Somewhere below, one line contains "hole mass 21 m0" and a later line contains "layer) 0.1 eV". Output those two lines and everything between them exactly, and nothing else.

* RECORDS SUPPLIED *
>>>>>

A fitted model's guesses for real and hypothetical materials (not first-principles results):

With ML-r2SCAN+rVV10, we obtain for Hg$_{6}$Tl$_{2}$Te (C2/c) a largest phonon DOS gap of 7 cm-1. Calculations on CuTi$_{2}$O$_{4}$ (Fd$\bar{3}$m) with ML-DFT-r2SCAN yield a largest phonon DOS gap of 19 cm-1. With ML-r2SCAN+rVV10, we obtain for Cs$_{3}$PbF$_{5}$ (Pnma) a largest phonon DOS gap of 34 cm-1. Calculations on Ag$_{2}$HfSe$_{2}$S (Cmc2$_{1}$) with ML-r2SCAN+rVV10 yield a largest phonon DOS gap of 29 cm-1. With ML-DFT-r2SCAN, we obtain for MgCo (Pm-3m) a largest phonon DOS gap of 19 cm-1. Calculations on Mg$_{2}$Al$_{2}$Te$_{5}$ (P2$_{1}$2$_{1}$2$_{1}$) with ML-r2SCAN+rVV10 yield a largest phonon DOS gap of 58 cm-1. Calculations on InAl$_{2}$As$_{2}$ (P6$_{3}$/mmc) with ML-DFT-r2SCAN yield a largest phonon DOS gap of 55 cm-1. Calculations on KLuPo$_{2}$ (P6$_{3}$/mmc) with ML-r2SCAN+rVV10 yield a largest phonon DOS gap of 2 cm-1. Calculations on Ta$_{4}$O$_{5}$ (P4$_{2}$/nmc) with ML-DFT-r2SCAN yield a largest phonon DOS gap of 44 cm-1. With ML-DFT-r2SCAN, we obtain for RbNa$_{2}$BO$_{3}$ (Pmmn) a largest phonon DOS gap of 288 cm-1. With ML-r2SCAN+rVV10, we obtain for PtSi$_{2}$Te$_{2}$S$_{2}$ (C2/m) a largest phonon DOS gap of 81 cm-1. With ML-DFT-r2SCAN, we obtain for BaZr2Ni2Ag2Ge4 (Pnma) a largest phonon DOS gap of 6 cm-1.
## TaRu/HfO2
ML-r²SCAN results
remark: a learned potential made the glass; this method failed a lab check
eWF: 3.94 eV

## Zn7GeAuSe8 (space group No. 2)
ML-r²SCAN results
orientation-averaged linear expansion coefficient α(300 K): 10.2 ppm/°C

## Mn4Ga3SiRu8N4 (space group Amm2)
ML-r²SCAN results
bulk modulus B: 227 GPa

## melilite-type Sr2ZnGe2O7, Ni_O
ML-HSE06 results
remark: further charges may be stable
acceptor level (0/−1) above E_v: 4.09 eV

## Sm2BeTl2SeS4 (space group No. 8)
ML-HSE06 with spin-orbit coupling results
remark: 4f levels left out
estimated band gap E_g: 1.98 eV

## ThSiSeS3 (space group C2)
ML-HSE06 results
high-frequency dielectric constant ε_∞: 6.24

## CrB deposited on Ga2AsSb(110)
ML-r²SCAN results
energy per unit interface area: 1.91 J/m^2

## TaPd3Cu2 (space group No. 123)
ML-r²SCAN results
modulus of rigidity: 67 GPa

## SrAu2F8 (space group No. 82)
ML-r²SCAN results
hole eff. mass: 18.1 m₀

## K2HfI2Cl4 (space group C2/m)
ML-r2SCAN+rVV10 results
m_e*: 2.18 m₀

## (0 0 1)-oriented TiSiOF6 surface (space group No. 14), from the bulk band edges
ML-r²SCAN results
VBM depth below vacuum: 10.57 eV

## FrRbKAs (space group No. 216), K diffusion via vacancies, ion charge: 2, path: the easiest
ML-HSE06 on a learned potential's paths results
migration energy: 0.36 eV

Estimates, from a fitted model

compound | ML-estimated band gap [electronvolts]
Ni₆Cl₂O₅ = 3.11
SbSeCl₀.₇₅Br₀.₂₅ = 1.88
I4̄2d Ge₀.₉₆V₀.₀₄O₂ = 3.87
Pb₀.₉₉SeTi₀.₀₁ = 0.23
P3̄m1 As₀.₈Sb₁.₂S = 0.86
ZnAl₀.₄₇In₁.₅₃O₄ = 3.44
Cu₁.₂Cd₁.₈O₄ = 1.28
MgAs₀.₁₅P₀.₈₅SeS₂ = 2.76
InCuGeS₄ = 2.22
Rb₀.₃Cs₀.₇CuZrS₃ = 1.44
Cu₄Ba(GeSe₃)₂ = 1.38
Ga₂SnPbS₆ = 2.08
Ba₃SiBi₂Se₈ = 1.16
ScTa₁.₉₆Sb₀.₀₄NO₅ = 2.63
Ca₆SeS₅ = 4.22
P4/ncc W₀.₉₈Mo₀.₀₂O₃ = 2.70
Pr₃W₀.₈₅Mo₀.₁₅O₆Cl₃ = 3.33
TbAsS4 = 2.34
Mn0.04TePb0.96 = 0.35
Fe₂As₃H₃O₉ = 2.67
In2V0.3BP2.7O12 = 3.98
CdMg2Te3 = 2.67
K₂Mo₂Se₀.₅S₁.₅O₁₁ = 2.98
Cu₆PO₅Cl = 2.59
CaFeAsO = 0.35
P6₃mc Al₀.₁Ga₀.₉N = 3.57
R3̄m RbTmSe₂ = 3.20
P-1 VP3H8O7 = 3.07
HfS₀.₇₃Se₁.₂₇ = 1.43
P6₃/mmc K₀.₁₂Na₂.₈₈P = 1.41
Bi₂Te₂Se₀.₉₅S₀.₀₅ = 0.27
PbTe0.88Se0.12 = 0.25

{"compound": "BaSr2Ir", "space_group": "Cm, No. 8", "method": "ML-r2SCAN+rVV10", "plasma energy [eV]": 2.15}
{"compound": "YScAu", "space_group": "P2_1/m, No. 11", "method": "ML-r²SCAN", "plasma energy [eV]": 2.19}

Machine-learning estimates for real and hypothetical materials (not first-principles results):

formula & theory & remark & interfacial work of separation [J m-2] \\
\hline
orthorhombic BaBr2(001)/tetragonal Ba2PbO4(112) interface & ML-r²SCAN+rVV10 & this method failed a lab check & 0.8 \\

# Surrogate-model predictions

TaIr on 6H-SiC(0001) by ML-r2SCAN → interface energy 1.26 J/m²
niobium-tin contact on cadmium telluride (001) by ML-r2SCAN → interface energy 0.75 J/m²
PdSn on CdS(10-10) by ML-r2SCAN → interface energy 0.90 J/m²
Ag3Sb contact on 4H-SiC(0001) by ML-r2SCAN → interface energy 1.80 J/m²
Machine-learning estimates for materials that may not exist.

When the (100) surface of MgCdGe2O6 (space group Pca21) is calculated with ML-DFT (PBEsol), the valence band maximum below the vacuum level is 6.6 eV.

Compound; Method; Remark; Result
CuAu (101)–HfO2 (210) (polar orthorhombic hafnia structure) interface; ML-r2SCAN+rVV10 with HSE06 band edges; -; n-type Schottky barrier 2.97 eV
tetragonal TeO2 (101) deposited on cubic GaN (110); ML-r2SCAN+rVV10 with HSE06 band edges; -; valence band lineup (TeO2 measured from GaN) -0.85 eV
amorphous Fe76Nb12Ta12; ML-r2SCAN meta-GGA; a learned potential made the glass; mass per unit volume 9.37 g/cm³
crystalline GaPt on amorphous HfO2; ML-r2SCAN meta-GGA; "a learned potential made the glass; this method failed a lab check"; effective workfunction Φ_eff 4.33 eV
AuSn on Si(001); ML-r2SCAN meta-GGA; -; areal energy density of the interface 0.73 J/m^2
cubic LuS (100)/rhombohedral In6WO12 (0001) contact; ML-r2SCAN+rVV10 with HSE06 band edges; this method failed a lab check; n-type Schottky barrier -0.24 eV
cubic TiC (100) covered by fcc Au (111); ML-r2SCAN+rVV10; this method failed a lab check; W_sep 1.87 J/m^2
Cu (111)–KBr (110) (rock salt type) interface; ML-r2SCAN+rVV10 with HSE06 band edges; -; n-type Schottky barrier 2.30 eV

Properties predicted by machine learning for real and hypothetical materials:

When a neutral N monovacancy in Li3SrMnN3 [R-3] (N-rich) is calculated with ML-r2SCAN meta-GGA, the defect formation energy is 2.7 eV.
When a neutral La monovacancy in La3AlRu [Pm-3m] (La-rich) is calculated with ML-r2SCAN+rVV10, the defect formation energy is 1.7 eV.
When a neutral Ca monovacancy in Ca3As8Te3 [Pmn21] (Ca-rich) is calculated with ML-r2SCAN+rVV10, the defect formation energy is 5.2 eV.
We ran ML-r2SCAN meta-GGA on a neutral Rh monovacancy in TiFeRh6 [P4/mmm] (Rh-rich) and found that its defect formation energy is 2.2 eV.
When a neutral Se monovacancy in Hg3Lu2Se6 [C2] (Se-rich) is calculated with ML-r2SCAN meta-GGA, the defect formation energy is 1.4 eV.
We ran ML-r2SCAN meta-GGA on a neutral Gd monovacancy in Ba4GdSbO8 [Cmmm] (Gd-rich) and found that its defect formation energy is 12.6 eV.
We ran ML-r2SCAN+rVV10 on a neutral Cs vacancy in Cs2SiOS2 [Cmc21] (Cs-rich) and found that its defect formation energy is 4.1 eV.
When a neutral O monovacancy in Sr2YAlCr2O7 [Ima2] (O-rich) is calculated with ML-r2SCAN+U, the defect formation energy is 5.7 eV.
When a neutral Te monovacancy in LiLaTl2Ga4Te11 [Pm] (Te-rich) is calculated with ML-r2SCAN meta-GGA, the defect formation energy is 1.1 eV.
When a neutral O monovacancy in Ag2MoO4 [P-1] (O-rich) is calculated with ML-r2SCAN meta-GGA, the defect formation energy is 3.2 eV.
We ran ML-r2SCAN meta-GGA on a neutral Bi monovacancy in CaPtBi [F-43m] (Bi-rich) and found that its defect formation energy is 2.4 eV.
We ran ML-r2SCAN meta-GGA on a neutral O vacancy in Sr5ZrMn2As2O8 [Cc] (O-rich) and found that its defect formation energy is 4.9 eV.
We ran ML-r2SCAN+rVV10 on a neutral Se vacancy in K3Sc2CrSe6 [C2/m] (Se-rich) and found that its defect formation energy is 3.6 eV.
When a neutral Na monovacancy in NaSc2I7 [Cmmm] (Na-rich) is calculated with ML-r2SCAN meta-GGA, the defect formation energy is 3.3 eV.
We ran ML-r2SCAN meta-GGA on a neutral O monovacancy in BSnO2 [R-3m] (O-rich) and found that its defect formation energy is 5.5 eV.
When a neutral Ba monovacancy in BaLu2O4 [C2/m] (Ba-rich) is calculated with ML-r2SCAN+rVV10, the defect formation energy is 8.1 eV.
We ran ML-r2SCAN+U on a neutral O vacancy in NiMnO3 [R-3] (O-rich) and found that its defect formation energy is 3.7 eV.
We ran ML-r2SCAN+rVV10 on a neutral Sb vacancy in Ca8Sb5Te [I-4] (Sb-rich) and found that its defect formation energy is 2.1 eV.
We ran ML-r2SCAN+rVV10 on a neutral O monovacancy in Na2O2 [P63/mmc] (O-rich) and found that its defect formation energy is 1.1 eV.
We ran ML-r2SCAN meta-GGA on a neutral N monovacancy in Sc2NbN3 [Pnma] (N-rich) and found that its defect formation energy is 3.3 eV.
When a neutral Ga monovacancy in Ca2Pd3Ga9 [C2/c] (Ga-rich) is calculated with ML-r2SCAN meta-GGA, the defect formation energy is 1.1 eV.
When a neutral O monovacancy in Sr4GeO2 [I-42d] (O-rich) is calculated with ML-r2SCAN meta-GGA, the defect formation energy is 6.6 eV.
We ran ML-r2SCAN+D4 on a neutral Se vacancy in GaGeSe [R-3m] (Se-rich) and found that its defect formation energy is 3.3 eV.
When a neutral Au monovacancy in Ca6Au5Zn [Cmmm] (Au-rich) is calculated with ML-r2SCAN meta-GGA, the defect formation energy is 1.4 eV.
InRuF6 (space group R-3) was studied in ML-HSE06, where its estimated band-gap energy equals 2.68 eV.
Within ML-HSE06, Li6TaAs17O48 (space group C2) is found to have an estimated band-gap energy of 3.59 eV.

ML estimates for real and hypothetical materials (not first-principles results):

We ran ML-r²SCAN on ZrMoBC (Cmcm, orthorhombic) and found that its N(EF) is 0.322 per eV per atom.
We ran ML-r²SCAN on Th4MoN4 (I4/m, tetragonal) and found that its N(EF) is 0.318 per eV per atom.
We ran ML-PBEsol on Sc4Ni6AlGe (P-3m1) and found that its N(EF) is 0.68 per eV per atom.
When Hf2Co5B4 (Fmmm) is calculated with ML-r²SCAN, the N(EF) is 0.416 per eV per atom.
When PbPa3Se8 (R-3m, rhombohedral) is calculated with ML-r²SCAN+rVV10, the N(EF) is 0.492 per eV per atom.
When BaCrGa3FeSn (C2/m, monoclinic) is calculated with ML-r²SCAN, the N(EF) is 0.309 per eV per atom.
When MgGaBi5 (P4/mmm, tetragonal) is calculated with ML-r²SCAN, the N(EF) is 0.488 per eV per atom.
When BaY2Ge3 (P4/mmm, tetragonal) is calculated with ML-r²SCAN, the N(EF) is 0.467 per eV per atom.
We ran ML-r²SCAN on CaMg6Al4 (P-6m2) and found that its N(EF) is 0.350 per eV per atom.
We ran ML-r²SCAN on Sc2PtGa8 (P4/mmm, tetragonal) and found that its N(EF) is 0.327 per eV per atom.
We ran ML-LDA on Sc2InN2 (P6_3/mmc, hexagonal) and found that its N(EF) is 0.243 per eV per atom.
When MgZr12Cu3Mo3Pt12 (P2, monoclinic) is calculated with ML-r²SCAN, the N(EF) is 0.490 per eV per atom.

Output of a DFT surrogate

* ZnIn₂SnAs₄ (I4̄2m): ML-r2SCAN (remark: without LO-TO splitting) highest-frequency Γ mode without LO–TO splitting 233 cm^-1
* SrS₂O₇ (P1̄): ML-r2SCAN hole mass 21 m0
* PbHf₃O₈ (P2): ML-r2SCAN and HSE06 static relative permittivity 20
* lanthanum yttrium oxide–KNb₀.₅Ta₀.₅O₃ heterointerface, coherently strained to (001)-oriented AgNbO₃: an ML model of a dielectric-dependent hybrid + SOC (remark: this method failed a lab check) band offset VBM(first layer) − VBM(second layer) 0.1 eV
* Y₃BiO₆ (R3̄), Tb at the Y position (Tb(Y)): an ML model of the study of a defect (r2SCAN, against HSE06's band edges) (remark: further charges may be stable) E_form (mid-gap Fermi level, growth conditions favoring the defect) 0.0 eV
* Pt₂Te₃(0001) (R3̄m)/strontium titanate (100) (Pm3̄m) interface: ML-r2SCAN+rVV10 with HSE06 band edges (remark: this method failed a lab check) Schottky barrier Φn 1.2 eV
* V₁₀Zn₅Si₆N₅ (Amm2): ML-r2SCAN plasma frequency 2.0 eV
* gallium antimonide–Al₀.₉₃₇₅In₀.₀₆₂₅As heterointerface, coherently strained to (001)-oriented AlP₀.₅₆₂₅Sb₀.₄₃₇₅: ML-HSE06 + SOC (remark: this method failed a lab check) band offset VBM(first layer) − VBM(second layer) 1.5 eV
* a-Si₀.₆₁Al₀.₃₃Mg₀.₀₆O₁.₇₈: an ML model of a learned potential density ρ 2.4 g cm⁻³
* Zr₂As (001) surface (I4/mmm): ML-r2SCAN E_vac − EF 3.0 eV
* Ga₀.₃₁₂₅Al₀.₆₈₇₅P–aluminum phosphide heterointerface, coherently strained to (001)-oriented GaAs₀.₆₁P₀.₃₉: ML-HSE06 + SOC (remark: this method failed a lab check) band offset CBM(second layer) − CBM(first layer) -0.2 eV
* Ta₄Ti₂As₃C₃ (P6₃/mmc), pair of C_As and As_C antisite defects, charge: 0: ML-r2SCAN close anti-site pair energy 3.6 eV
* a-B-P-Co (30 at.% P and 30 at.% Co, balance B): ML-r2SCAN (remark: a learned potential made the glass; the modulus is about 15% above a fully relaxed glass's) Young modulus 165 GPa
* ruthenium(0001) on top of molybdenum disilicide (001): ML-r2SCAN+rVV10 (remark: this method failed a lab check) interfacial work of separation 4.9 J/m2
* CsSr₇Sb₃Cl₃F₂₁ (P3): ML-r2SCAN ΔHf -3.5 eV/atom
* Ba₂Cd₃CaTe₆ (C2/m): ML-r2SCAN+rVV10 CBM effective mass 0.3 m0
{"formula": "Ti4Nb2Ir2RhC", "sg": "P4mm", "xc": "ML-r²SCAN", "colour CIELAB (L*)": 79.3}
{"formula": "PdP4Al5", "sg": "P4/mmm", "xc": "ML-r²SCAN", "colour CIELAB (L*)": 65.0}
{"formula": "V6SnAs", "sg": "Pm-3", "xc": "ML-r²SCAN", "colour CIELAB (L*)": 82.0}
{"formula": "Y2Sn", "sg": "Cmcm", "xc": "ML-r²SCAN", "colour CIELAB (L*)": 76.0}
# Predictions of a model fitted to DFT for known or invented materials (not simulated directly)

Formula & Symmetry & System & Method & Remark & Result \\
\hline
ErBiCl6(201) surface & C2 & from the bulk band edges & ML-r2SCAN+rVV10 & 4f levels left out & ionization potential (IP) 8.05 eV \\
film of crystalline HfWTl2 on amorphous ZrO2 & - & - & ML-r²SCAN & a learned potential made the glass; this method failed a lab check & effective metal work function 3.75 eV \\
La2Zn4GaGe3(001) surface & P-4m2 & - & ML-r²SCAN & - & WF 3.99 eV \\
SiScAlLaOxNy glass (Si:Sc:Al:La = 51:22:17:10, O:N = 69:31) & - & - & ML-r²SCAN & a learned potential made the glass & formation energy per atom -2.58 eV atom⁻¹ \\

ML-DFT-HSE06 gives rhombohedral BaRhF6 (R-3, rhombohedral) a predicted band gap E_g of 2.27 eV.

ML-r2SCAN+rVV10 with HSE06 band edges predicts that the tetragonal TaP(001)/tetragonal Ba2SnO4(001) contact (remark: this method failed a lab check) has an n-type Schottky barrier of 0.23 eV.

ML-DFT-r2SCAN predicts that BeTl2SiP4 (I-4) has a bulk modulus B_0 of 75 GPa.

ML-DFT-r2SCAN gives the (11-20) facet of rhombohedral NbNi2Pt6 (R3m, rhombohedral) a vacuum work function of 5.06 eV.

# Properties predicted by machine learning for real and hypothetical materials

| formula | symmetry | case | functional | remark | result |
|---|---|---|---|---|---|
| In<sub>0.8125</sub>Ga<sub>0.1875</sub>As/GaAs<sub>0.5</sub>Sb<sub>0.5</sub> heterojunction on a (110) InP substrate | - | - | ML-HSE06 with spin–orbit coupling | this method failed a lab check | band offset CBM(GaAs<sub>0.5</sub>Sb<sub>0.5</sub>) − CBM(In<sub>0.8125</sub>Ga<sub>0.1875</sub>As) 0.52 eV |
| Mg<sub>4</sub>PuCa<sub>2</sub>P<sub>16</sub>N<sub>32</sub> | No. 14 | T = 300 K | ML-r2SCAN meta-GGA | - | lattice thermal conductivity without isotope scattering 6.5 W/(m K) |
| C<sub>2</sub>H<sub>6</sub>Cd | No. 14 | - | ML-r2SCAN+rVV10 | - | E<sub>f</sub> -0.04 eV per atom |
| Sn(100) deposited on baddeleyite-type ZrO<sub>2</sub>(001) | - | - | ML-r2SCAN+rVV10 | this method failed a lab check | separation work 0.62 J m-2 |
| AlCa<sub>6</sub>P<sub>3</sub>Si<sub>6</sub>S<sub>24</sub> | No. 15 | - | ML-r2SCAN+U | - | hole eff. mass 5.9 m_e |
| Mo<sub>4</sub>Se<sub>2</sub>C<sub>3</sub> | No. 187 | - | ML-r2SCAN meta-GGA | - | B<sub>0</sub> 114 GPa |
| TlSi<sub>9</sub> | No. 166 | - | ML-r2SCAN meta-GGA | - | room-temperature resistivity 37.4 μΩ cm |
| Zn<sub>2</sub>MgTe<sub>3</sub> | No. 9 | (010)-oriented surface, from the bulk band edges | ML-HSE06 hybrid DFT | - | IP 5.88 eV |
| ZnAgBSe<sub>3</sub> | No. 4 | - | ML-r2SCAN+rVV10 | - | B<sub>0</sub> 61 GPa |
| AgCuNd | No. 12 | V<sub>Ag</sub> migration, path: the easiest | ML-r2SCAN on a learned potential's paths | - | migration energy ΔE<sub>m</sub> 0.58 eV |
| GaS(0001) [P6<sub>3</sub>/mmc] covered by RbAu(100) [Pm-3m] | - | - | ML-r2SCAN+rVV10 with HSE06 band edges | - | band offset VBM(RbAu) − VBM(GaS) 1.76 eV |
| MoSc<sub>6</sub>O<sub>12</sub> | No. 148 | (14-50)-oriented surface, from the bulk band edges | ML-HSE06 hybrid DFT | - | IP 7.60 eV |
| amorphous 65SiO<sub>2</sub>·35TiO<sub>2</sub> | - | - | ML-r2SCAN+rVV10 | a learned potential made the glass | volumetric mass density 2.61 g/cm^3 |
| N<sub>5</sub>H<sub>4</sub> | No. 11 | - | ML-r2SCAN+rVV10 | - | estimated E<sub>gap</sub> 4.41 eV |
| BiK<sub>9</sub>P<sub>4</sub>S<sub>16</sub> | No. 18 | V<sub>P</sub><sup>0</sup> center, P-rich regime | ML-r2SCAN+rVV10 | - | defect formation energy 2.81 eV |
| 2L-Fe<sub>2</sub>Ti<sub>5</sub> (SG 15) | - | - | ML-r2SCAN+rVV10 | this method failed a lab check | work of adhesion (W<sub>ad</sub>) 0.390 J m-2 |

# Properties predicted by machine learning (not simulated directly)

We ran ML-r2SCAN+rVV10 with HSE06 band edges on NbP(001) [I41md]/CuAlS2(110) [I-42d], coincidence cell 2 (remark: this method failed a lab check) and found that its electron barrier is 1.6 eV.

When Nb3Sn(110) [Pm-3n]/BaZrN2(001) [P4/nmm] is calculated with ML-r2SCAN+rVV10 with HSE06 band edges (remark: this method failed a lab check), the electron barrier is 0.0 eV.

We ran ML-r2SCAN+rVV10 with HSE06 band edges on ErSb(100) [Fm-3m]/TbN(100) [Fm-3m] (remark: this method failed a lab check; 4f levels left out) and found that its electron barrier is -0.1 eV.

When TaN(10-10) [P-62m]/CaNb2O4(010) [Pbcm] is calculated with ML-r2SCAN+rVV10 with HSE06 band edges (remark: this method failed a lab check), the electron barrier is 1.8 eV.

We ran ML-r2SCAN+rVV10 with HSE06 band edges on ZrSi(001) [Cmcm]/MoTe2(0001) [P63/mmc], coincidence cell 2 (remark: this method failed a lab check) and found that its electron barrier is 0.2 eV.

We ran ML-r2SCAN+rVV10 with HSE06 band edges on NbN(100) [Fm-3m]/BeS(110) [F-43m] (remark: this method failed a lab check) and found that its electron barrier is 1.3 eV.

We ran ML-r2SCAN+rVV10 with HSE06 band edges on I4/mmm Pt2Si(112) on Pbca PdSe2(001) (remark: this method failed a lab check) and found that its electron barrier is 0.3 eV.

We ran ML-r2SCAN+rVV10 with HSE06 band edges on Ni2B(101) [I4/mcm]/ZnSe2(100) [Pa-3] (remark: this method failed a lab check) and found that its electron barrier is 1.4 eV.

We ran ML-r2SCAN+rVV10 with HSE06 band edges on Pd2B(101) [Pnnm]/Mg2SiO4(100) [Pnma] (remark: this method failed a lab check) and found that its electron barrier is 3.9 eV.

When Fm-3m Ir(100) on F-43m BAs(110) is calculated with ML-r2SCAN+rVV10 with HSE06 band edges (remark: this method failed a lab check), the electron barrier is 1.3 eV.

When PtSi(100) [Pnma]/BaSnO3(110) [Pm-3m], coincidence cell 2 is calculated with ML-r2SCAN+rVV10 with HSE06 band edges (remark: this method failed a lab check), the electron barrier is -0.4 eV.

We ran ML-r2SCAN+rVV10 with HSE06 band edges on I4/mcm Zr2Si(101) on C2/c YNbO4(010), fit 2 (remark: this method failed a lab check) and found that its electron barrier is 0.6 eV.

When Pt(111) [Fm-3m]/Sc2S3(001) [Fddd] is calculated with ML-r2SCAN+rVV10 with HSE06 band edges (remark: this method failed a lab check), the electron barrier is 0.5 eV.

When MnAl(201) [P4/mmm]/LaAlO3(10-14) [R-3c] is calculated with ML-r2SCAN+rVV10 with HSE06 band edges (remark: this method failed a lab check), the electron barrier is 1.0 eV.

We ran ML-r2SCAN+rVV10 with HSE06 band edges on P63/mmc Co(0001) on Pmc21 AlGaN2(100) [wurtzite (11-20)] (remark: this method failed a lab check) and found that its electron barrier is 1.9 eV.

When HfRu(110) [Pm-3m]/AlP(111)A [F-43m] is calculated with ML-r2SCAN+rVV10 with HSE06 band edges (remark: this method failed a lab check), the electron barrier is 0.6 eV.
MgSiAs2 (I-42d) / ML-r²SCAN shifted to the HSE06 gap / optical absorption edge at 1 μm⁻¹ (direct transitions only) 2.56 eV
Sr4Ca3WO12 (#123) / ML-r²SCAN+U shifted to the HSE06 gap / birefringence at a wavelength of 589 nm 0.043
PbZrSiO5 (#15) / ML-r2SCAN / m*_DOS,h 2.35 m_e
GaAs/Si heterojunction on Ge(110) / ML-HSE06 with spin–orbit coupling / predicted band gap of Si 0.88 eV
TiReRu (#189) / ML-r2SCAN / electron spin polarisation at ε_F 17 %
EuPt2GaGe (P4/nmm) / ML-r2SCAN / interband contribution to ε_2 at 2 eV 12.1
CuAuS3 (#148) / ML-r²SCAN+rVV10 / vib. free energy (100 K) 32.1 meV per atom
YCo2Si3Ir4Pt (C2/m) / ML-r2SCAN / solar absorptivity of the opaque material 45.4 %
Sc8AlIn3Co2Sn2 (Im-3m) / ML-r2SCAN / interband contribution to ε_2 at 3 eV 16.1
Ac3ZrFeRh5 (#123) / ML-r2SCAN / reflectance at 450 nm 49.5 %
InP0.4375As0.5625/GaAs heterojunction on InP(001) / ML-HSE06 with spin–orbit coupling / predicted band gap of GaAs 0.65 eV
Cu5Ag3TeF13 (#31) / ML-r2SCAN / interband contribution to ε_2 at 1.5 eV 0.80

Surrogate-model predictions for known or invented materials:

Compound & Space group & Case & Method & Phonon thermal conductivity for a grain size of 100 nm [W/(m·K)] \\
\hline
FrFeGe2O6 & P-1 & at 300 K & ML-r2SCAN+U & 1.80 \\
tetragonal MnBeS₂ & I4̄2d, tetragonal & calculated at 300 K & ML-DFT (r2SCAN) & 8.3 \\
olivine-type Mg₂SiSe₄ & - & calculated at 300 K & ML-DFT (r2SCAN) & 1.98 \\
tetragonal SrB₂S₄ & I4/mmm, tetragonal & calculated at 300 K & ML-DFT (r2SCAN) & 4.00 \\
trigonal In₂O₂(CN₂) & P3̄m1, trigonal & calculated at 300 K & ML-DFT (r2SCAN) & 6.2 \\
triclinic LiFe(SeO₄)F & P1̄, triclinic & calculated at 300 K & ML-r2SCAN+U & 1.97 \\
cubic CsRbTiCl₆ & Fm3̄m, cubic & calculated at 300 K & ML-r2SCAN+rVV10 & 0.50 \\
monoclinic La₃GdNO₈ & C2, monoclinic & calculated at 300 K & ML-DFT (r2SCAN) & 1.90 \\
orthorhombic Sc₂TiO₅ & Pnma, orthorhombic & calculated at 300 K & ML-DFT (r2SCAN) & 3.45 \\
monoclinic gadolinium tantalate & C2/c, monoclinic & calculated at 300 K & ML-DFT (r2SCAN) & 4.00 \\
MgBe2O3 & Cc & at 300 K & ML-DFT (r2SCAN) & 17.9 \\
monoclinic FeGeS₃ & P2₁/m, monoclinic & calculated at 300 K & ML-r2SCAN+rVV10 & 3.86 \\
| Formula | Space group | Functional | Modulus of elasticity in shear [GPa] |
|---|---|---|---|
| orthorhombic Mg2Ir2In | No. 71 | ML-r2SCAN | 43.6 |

<<<<<

* ANSWER TO THE EXERCISE *
* SrS₂O₇ (P1̄): ML-r2SCAN hole mass 21 m0
* PbHf₃O₈ (P2): ML-r2SCAN and HSE06 static relative permittivity 20
* lanthanum yttrium oxide–KNb₀.₅Ta₀.₅O₃ heterointerface, coherently strained to (001)-oriented AgNbO₃: an ML model of a dielectric-dependent hybrid + SOC (remark: this method failed a lab check) band offset VBM(first layer) − VBM(second layer) 0.1 eV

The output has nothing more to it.